*What to produce*. The stretch from the line with "Hf2Cr2AlC3 (P63/mmc) by" through the line with "BEEF-vdW results" in the records below: write it out exactly, and nothing else.

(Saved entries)
────────────────

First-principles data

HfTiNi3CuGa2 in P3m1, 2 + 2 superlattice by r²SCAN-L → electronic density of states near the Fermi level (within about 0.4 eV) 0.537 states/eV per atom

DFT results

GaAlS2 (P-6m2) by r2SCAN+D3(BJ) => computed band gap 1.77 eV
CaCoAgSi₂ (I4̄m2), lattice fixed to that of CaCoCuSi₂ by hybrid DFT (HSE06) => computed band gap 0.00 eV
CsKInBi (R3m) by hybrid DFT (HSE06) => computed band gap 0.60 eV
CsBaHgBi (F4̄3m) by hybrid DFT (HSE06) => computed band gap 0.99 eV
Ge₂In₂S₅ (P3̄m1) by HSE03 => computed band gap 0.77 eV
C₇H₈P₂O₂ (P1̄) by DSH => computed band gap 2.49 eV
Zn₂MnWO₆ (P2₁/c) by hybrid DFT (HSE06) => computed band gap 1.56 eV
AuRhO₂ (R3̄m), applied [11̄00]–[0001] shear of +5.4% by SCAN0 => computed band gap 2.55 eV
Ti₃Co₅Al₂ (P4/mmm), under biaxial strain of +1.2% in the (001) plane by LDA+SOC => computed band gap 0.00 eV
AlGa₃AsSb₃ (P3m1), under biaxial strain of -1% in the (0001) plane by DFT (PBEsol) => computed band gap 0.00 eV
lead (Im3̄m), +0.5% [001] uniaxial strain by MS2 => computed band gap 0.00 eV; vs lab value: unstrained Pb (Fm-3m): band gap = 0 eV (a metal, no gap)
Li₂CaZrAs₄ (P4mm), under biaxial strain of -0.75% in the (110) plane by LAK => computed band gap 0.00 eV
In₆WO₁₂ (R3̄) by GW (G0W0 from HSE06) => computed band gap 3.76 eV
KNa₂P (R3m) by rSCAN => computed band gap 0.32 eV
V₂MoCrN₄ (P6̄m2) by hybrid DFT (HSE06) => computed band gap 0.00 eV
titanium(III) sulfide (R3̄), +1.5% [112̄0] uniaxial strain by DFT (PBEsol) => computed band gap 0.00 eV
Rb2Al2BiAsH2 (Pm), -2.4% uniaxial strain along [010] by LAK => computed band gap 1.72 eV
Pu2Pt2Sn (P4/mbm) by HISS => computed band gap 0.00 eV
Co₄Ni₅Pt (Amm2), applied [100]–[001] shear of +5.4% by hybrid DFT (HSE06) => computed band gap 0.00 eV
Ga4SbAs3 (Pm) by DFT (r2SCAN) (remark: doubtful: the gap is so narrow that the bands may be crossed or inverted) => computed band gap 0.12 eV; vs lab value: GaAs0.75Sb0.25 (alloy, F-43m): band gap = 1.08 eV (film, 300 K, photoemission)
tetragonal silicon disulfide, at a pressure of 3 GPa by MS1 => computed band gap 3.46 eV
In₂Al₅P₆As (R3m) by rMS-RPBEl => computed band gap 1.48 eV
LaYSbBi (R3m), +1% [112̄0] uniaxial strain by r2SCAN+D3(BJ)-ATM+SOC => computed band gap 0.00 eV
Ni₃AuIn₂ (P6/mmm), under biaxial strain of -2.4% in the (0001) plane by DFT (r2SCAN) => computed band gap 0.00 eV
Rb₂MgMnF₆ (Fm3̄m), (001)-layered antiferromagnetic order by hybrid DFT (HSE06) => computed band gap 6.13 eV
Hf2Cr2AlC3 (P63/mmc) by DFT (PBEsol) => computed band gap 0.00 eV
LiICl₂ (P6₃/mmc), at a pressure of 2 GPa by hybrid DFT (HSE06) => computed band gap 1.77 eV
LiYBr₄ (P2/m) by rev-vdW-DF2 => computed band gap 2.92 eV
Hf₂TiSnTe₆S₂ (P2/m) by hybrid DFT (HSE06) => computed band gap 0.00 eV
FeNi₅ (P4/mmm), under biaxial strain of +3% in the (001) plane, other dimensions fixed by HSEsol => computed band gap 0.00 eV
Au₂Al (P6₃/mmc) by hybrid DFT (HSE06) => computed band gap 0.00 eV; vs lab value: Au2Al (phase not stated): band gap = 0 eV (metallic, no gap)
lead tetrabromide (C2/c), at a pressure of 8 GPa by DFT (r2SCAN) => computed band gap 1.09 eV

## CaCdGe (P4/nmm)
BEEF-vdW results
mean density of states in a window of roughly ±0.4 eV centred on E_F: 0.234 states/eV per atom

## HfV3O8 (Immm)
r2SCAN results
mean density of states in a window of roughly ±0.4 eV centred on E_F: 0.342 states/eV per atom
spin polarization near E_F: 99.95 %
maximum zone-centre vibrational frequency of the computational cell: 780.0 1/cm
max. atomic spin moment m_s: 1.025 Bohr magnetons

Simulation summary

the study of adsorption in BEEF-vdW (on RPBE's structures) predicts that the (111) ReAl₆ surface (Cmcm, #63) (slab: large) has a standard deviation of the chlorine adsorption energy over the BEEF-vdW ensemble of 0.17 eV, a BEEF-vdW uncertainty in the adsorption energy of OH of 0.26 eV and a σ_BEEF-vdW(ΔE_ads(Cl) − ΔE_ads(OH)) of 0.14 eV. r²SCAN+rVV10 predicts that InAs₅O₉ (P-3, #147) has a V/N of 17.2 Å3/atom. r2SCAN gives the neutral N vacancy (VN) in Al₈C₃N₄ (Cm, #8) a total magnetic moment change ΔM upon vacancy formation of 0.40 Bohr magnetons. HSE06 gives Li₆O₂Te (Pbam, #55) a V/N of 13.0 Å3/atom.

────────────────

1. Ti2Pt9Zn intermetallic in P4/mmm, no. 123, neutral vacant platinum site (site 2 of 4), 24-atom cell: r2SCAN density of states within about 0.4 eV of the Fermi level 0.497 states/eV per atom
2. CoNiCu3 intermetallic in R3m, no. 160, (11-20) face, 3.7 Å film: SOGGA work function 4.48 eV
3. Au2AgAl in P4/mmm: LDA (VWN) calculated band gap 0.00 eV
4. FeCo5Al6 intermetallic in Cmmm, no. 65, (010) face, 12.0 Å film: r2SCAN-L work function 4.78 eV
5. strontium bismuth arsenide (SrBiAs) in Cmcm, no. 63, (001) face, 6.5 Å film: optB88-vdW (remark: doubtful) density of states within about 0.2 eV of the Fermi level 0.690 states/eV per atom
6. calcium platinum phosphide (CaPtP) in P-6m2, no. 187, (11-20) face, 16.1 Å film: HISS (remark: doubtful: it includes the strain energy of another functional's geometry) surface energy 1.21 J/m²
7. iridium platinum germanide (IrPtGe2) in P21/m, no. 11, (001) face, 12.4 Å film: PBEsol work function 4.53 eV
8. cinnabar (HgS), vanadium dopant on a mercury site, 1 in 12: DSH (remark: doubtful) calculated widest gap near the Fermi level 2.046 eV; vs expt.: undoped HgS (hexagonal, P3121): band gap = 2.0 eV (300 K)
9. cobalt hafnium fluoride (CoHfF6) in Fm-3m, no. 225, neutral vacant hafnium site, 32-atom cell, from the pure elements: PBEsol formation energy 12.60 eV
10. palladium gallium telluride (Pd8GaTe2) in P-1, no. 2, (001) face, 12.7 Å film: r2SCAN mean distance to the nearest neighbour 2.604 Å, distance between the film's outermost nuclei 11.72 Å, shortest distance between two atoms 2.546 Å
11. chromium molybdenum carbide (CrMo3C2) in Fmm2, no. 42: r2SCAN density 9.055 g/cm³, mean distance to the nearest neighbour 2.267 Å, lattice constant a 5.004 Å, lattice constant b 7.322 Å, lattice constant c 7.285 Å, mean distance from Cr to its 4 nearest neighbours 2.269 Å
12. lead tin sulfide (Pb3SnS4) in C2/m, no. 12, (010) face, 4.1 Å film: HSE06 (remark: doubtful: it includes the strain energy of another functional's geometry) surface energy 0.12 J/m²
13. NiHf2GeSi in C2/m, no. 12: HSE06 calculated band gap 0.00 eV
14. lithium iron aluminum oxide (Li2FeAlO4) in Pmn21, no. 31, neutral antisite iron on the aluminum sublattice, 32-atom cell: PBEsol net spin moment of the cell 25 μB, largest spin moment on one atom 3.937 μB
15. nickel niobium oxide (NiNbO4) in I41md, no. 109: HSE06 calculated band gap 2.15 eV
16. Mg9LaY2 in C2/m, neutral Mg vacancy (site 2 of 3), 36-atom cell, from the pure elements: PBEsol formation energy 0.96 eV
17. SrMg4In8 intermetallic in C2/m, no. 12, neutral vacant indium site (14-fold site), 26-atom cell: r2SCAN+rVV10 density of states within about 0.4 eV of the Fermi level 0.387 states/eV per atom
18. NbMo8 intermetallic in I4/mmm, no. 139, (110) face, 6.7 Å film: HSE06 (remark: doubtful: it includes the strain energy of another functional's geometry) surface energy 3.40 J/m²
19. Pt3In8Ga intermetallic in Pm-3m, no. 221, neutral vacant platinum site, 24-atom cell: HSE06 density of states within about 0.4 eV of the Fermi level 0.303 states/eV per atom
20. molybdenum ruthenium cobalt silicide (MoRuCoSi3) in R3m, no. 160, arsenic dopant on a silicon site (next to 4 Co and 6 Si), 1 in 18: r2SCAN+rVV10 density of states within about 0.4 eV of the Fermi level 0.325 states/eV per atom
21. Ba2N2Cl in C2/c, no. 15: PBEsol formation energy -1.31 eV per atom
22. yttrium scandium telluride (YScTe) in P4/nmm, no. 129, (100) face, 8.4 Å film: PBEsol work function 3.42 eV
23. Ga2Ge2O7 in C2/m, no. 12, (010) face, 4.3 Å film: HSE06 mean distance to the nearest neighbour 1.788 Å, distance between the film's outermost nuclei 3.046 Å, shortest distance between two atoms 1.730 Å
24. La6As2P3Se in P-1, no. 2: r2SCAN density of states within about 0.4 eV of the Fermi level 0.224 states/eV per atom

────────────────

*Output below*.
Hf2Cr2AlC3 (P63/mmc) by DFT (PBEsol) => computed band gap 0.00 eV
LiICl₂ (P6₃/mmc), at a pressure of 2 GPa by hybrid DFT (HSE06) => computed band gap 1.77 eV
LiYBr₄ (P2/m) by rev-vdW-DF2 => computed band gap 2.92 eV
Hf₂TiSnTe₆S₂ (P2/m) by hybrid DFT (HSE06) => computed band gap 0.00 eV
FeNi₅ (P4/mmm), under biaxial strain of +3% in the (001) plane, other dimensions fixed by HSEsol => computed band gap 0.00 eV
Au₂Al (P6₃/mmc) by hybrid DFT (HSE06) => computed band gap 0.00 eV; vs lab value: Au2Al (phase not stated): band gap = 0 eV (metallic, no gap)
lead tetrabromide (C2/c), at a pressure of 8 GPa by DFT (r2SCAN) => computed band gap 1.09 eV

## CaCdGe (P4/nmm)
BEEF-vdW results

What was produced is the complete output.